WHAT NEEDS TO BE DONE: Pull out every line below that contains the word "structures".

PROVIDED MATERIAL:
Relaxed structures from a DFT study of interstitial H near the interface of Al2O3 on GaN(0001)

They can include metastable forms and reference structures, such as a clean host or a free molecule. Learned potentials proposed many of the starting structures, and made any amorphous part.

A periodic cell (Al52Ga75H5N75O79, charge +1), relaxed in HSE06:
286
Lattice="11.4785 0 0 -0.4415 11.47 0 -0.3313 -0.3754 23.6772" pbc="T T T"
N 0.789 10.101 0.039
N 8.746 2.455 0.083
N 2.524 4.009 0.076
N 10.963 4.784 0.093
N 6.956 8.592 0.137
N 6.534 0.192 0.236
N 0.328 1.698 0.2
N 4.714 6.278 0.158
N 3.898 9.372 0.188
N 1.665 7.071 0.26
N 10.048 7.864 0.271
N 9.154 10.895 0.279
N 7.843 5.517 0.507
Ga 7.318 3.654 0.624
Ga 5.139 1.486 0.679
Ga 2.151 2.201 0.708
Ga 2.539 10.637 0.747
Ga 10.47 3.018 0.774
Ga 4.303 4.477 0.754
Ga 1.231 5.244 0.803
Ga 9.686 6.051 0.779
Ga 6.457 6.85 0.759
Ga 3.454 7.588 0.829
Ga 0.343 8.382 0.843
Ga 5.653 9.856 0.834
Ga 10.963 11.348 0.805
Ga 8.302 0.731 0.855
Ga 8.68 9.097 0.891
Ga 7.825 5.477 2.564
N 5.171 1.445 2.668
N 2.106 2.209 2.677
N 10.491 2.983 2.725
N 7.366 3.637 2.662
N 4.306 4.498 2.717
N 1.221 5.265 2.746
N 6.479 6.832 2.746
N 2.534 10.626 2.71
N 10.948 11.381 2.745
N 8.288 0.689 2.78
N 9.656 6.032 2.762
N 3.425 7.568 2.764
N 0.342 8.339 2.776
N 8.716 9.089 2.813
N 5.644 9.863 2.769
Ga 6.502 0.194 3.374
Ga 3.422 0.938 3.35
Ga 0.348 1.704 3.366
Ga 8.727 2.476 3.394
Ga 5.62 3.212 3.356
Ga 2.545 3.982 3.368
Ga 10.941 4.749 3.416
Ga 4.746 6.278 3.388
Ga 1.661 7.05 3.403
Ga 10.051 7.812 3.42
Ga 6.952 8.582 3.433
Ga 3.863 9.363 3.381
Ga 0.791 10.12 3.411
Ga 9.177 10.884 3.409
H 7.904 5.598 4.553
N 6.516 0.192 5.322
N 3.42 0.942 5.307
N 0.342 1.7 5.322
N 8.74 2.475 5.343
N 5.64 3.232 5.311
N 2.542 3.988 5.325
N 4.754 6.297 5.335
N 1.658 7.047 5.35
N 3.864 9.362 5.331
N 10.944 4.754 5.364
N 10.061 7.816 5.365
N 6.964 8.599 5.37
N 0.782 10.114 5.351
N 9.182 10.883 5.354
N 7.856 5.538 5.556
Ga 4.311 4.504 5.949
Ga 11.389 -0.078 6.002
Ga 8.287 0.679 5.977
Ga 5.179 1.449 5.962
Ga 2.101 2.205 5.982
Ga 10.51 2.966 6.002
Ga 7.394 3.698 6.003
Ga 1.233 5.263 6.005
Ga 9.673 6.048 6.049
Ga 6.486 6.844 6.02
Ga 3.421 7.577 5.968
Ga 0.349 8.334 6.004
Ga 8.744 9.1 6.002
Ga 5.627 9.885 5.975
Ga 2.542 10.635 5.984
N 8.293 0.673 7.925
N 5.173 1.455 7.904
N 2.095 2.204 7.939
N 7.411 3.738 7.936
N 4.313 4.516 7.886
N 6.531 6.828 7.943
N 3.423 7.579 7.913
N 8.764 9.095 7.945
N 5.63 9.889 7.918
N 2.532 10.633 7.929
N -0.076 -0.092 7.955
N 10.519 2.957 7.955
N 1.22 5.264 7.972
N 9.621 6.029 7.972
N 0.348 8.319 7.953
Ga 5.628 3.235 8.526
Ga 4.757 6.304 8.517
Ga 6.976 8.632 8.544
Ga 6.51 0.209 8.568
Ga 3.42 0.934 8.589
Ga 0.35 1.67 8.638
Ga 8.741 2.452 8.56
Ga 2.571 3.979 8.554
Ga 10.915 4.746 8.609
Ga 7.842 5.534 8.583
Ga 1.676 7.061 8.589
Ga 10.071 7.803 8.616
Ga 3.862 9.37 8.551
Ga 0.791 10.09 8.623
Ga 9.195 10.886 8.593
N 5.628 3.257 10.445
N 4.778 6.322 10.432
N 6.488 0.255 10.514
N 3.397 0.928 10.54
N 8.744 2.46 10.489
N 2.602 3.976 10.51
N 7.814 5.537 10.536
N 6.99 8.675 10.469
N 3.854 9.38 10.488
N 9.218 10.893 10.537
N 0.346 1.637 10.629
N 10.881 4.746 10.574
N 1.699 7.034 10.569
N 10.072 7.763 10.56
N 0.804 10.023 10.584
Ga 1.231 5.22 11.011
Ga 7.392 3.721 11.055
Ga 4.375 4.558 11.083
Ga 6.51 6.875 11.082
Ga 3.49 7.594 11.096
Ga 8.774 9.119 11.107
Ga 5.631 9.929 11.072
Ga 8.281 0.679 11.181
Ga 5.143 1.522 11.172
Ga 2.122 2.215 11.203
Ga 10.479 2.929 11.15
Ga 2.539 10.617 11.211
Ga 9.537 6.026 11.279
Ga 0.343 8.243 11.262
Ga -0.508 11.274 11.303
H 8.325 0.648 12.721
O 1.124 5.028 12.84
O 6.587 7.391 12.845
O 4.78 1.93 12.944
O 7.314 3.358 12.871
O 4.775 4.778 12.926
O 3.89 7.515 12.895
O 9.079 8.97 12.933
O 5.334 10 12.885
O 1.83 2.449 13.042
O 10.402 2.999 13.082
O 9.037 6.145 13.135
O -0.243 10.708 13.1
O 2.559 10.837 13.096
O 0.237 7.854 13.168
Al 5.601 3.296 13.735
Al 8.146 7.678 13.665
Al 0.517 3.59 13.783
Al 5.301 8.389 13.81
Al 8.728 2.889 13.873
Al 4.044 6.078 13.916
Al 0.857 6.38 13.932
Al 4.165 10.893 13.942
Al 10.577 9.201 14.07
Al 1.136 11.131 14.306
Al 2.842 2.382 14.51
O 8.668 1.331 14.764
O -0.276 5.233 14.808
O 2.443 6.202 14.762
Al 9.353 5.74 14.9
O 6.974 8.625 14.856
O 5.536 0.466 15.011
O 4.111 3.572 14.981
O 4.254 9.421 14.978
O 5.089 6.867 15.069
O 9.657 7.629 15.1
O 3.048 0.739 15.224
O 0.431 0.78 15.183
O 6.656 2.962 15.208
O 8.972 4.025 15.153
O 0.721 9.624 15.237
O 9.457 10.245 15.226
Al 10.158 0.498 15.37
O 1.358 3.144 15.359
Al 7.028 1.167 15.584
O 7.541 5.95 15.664
Al 7.972 9.641 15.937
Al 6.511 7.327 16.121
Al 7.465 4.216 16.243
Al 4.506 0.835 16.494
Al 2.437 6.493 16.506
Al 0.635 1.97 16.633
Al -0.126 5.05 16.598
O 7.257 11.089 16.551
Al 4.314 3.945 16.692
Al 4.08 9.158 16.664
O 10.347 1.425 16.852
O 9.761 5.82 16.921
O 0.766 6.479 16.901
O 2.596 8.216 16.858
Al 0.99 9.1 16.887
Al 9.63 7.611 17
O 7.983 8.277 17.08
O 6.15 1.433 17.201
O 3.814 2.359 17.283
O 5.9 4.507 17.296
O 3.234 5.207 17.414
O 5.339 8.059 17.358
O 10.783 8.891 17.434
O -0.012 3.553 17.505
O 3.982 10.751 17.466
O 8.512 3.812 17.733
Al 9.56 2.451 18.01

COMPLETED EXERCISE:
Relaxed structures from a DFT study of interstitial H near the interface of Al2O3 on GaN(0001)
They can include metastable forms and reference structures, such as a clean host or a free molecule. Learned potentials proposed many of the starting structures, and made any amorphous part.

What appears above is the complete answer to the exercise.